**What you need to do:**
Write out, word for word, the part of the listing below that opens with the line containing "amorphous Si65Al24N11 oxynitride" and closes with the line containing "amorphous boron-carbon-hydrogen (29", keeping both of those lines and adding no others.
+-------+
Formula	Theory	Remark	ΔE$_{form}$ [eV/atom]
amorphous Si35Al31P22B12 oxide	ML-r2SCAN+rVV10	a learned potential made the glass	-2.84
amorphous Te$_{0.46}$Al$_{0.32}$Sb$_{0.22}$	ML-r2SCAN+rVV10	a learned potential made the glass	-0.26
amorphous Te$_{0.61}$Zr$_{0.23}$Hf$_{0.11}$Bi$_{0.05}$O$_{1.98}$	ML-r2SCAN+rVV10	a learned potential made the glass	-1.98
amorphous Co80Ba20	ML-r2SCAN	a learned potential made the glass	0.13
amorphous Ge34Ga5Se61	ML-r2SCAN+rVV10	a learned potential made the glass	-0.23
amorphous Ta$_{0.49}$La$_{0.32}$Zr$_{0.19}$O$_{2.08}$	ML-r2SCAN+rVV10	a learned potential made the glass	-3.43
amorphous Si$_{0.49}$Na$_{0.3}$Ti$_{0.21}$O$_{1.55}$	ML-r2SCAN+rVV10	a learned potential made the glass	-2.92
amorphous Te$_{0.61}$Sb$_{0.22}$Si$_{0.17}$	ML-r2SCAN+rVV10	a learned potential made the glass	0.02
amorphous Hf42Zr42La9Al7 oxide	ML-r2SCAN+rVV10	a learned potential made the glass	-3.68
Fe$_{0.71}$B$_{0.19}$Y$_{0.1}$ glass	ML-r2SCAN	a learned potential made the glass	0.03
amorphous Sn69In19Ga12 oxide	ML-r2SCAN+rVV10	a learned potential made the glass	-1.78
amorphous Hf$_{0.46}$Al$_{0.32}$Mg$_{0.22}$O$_{1.62}$	ML-r2SCAN+rVV10	a learned potential made the glass	-3.44
amorphous In$_{0.7}$Ge$_{0.22}$Al$_{0.05}$Hf$_{0.03}$O$_{1.62}$	ML-r2SCAN+rVV10	a learned potential made the glass	-1.91
amorphous Ba29Te71	ML-r2SCAN+rVV10	a learned potential made the glass	-0.81
amorphous Si65Al24N11 oxynitride with 38% N	ML-r2SCAN+rVV10	a learned potential made the glass	-2.12
amorphous Zn$_{0.43}$Sn$_{0.38}$Ga$_{0.12}$In$_{0.07}$O$_{1.48}$	ML-r2SCAN+rVV10	a learned potential made the glass	-1.72
amorphous boron-carbon-hydrogen (29 at.% B, 61 at.% C and 10 at.% H, mass density 2.823 g cm⁻³)	ML-r2SCAN+rVV10	a learned potential made the glass	0.47
amorphous Co37Fe36B14Ta13	ML-r2SCAN	a learned potential made the glass	0.02
amorphous Ca$_{0.67}$Al$_{0.26}$Zn$_{0.07}$O$_{1.13}$	ML-r2SCAN+rVV10	a learned potential made the glass	-3.08
amorphous boron-carbon-hydrogen (36 at.% B, 46 at.% C and 18 at.% H, mass density 2.522 g cm⁻³)	ML-r2SCAN+rVV10	a learned potential made the glass	0.36
amorphous Hf$_{0.67}$Ti$_{0.33}$O$_{2}$	ML-r2SCAN+rVV10	a learned potential made the glass	-3.60
amorphous As$_{0.55}$Ge$_{0.28}$Se$_{0.17}$	ML-r2SCAN+rVV10	a learned potential made the glass	0.04
amorphous As4Te76Se20	ML-r2SCAN+rVV10	a learned potential made the glass	0.11
amorphous Hf74Ga14La12 oxynitride with 20% N	ML-r2SCAN+rVV10	a learned potential made the glass	-3.13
+-------+
**Solution to the problem:**
amorphous Si65Al24N11 oxynitride with 38% N	ML-r2SCAN+rVV10	a learned potential made the glass	-2.12
amorphous Zn$_{0.43}$Sn$_{0.38}$Ga$_{0.12}$In$_{0.07}$O$_{1.48}$	ML-r2SCAN+rVV10	a learned potential made the glass	-1.72
amorphous boron-carbon-hydrogen (29 at.% B, 61 at.% C and 10 at.% H, mass density 2.823 g cm⁻³)	ML-r2SCAN+rVV10	a learned potential made the glass	0.47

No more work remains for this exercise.